WHAT YOU WILL DO => Consider the listing below. Extract exactly the lines from the line containing "Cu 9.208 5.621 12.568" to the line containing "Au 1.224 8.968 14.389", both included.

DATA TO USE =>
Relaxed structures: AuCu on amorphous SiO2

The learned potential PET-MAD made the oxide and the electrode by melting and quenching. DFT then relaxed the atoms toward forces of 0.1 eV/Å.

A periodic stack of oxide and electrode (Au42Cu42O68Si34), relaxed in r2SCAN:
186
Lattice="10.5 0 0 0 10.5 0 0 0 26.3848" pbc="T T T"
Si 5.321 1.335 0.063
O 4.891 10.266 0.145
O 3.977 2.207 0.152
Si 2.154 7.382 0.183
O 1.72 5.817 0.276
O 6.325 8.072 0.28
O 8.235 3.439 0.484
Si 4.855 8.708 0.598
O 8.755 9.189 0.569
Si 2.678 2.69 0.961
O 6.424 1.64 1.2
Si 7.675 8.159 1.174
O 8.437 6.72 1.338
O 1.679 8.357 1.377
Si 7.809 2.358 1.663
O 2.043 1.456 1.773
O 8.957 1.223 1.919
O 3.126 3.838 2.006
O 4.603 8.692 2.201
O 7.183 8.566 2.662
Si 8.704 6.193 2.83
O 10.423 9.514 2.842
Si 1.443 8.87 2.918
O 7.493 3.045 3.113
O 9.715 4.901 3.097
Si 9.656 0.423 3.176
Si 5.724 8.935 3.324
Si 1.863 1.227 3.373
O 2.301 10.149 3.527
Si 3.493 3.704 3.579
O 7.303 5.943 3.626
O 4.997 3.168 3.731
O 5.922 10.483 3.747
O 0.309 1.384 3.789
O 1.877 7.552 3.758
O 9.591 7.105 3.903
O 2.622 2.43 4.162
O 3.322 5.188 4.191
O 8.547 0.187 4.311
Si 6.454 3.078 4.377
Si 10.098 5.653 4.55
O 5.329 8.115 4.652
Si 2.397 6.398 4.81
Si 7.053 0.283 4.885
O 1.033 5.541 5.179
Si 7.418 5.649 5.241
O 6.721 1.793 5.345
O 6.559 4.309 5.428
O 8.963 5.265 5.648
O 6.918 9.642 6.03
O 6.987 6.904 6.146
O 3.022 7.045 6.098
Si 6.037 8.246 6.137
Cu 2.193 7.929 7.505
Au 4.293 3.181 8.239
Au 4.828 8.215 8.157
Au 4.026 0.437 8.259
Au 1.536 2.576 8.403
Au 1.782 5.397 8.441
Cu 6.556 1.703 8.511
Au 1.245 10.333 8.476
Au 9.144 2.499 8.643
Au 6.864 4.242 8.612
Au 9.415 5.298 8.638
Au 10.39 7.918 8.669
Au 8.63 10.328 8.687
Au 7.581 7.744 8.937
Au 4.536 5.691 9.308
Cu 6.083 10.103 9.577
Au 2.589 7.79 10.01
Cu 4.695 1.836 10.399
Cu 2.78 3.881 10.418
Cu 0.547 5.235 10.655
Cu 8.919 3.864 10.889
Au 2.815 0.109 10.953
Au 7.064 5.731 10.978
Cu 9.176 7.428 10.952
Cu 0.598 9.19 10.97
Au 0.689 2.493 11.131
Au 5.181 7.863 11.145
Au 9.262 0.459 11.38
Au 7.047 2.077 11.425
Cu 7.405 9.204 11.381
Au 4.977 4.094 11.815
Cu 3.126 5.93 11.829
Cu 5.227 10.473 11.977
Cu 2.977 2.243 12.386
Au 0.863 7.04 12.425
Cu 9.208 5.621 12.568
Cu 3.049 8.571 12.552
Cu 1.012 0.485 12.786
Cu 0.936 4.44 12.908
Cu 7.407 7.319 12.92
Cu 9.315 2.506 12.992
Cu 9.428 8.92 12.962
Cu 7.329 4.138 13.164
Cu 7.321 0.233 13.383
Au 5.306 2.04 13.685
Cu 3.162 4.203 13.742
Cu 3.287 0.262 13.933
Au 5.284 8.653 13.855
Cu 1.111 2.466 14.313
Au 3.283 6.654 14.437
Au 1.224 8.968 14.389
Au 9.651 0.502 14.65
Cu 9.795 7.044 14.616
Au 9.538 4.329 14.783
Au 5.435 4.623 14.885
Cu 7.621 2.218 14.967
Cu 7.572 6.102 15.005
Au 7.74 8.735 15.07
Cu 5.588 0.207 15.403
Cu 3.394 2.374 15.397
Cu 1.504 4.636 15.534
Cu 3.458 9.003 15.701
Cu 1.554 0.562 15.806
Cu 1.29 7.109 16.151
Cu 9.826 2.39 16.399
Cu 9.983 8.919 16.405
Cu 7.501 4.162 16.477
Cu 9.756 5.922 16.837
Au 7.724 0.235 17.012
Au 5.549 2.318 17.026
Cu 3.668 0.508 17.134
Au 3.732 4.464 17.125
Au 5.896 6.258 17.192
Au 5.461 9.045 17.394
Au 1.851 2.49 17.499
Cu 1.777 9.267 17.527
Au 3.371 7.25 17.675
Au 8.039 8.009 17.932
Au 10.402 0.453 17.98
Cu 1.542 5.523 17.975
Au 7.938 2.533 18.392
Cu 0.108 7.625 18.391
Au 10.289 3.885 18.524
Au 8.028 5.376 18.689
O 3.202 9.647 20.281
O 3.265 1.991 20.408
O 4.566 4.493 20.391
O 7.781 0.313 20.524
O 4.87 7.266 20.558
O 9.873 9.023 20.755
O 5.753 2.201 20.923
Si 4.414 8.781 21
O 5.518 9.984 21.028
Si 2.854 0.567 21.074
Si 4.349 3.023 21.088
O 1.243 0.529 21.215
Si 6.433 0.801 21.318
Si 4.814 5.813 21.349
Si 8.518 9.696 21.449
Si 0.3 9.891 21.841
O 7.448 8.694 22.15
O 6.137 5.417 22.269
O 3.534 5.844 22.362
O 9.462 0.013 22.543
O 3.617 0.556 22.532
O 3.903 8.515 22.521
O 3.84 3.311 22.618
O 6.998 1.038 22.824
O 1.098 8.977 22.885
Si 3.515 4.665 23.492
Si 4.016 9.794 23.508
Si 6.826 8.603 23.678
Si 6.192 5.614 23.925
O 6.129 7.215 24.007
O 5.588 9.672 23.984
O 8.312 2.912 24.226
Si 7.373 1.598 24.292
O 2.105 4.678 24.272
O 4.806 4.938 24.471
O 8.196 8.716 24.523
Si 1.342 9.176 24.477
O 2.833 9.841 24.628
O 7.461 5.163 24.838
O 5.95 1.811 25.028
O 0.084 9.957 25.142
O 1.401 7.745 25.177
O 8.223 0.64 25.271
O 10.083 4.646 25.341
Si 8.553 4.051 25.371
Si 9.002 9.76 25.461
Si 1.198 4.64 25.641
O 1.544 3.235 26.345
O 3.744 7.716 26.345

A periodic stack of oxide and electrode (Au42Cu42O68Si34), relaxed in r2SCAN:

ANSWER BOX =>
Cu 9.208 5.621 12.568
Cu 3.049 8.571 12.552
Cu 1.012 0.485 12.786
Cu 0.936 4.44 12.908
Cu 7.407 7.319 12.92
Cu 9.315 2.506 12.992
Cu 9.428 8.92 12.962
Cu 7.329 4.138 13.164
Cu 7.321 0.233 13.383
Au 5.306 2.04 13.685
Cu 3.162 4.203 13.742
Cu 3.287 0.262 13.933
Au 5.284 8.653 13.855
Cu 1.111 2.466 14.313
Au 3.283 6.654 14.437
Au 1.224 8.968 14.389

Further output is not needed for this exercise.